*EXERCISE GOAL*
All lines below containing "charge" are to be listed.

[ENTRIES PROVIDED Boundary: Start]

1T-HfS2, Mo_{i} defect
functional: r2SCAN+rVV10
remark: this charge state isn't settled
Bader charge of the Mo atom in charge state +3: 1.47 e
Bader charge of the Mo atom in charge state +2: 1.26 e
Bader charge of the Mo atom in charge state 0: 0.96 e

anatase TiO2, Mo_{i} defect
functional: r²SCAN
remark: this charge state isn't settled
Bader charge of the Mo atom in charge state +4: 2.25 e
Bader charge of the Mo atom in charge state +2: 1.79 e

[ENTRIES PROVIDED Boundary: End]

*ANSWER TO THE PROBLEM*
remark: this charge state isn't settled
Bader charge of the Mo atom in charge state +3: 1.47 e
Bader charge of the Mo atom in charge state +2: 1.26 e
Bader charge of the Mo atom in charge state 0: 0.96 e
remark: this charge state isn't settled
Bader charge of the Mo atom in charge state +4: 2.25 e
Bader charge of the Mo atom in charge state +2: 1.79 e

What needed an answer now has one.